EXERCISE OBJECTIVE
From the line containing "7. Hf4Cu2S (C2/m): r2SCAN" to the last line below, retype everything word for word.

DATA FOR ANALYSIS
Simulation summary

1. LaPtAgAl2 (P4/nmm): r2SCAN ε″ (interband, 3 eV) 6.2, ε″ (interband, 5 eV) 8.3
2. Y2AuGa (P4/mmm): r2SCAN ε″ (interband, 3 eV) 11, ε″ (interband, 5 eV) 5.6
3. Y4Pd12Al (Im-3m): r2SCAN ε″ (interband, 3 eV) 14, ε″ (interband, 5 eV) 7.2
4. ScPt2Ga (I4/mmm): r2SCAN ε″ (interband, 3 eV) 15, ε″ (interband, 5 eV) 10
5. YRhInGa4 (P4/mmm): r2SCAN ε″ (interband, 3 eV) 20, ε″ (interband, 5 eV) 8.3
6. Sr3Au3Ga8 (C2/m): r2SCAN ε″ (interband, 0.5 eV) 94, ε″ (interband, 0.75 eV) 69, ε″ (interband, 1 eV) 49, ε″ (interband, 1.25 eV) 41, ε″ (interband, 1.5 eV) 33, ε″ (interband, 2 eV) 21
7. Hf4Cu2S (C2/m): r2SCAN ε″ (interband, 3 eV) 11, ε″ (interband, 5 eV) 8.6
8. La2Zn3Ge4 (Cmce): r2SCAN ε″ (interband, 0.5 eV) 78, ε″ (interband, 0.75 eV) 38, ε″ (interband, 1 eV) 28, ε″ (interband, 1.25 eV) 30, ε″ (interband, 1.5 eV) 30, ε″ (interband, 2 eV) 25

SOLUTION FOR THIS PROBLEM
7. Hf4Cu2S (C2/m): r2SCAN ε″ (interband, 3 eV) 11, ε″ (interband, 5 eV) 8.6
8. La2Zn3Ge4 (Cmce): r2SCAN ε″ (interband, 0.5 eV) 78, ε″ (interband, 0.75 eV) 38, ε″ (interband, 1 eV) 28, ε″ (interband, 1.25 eV) 30, ε″ (interband, 1.5 eV) 30, ε″ (interband, 2 eV) 25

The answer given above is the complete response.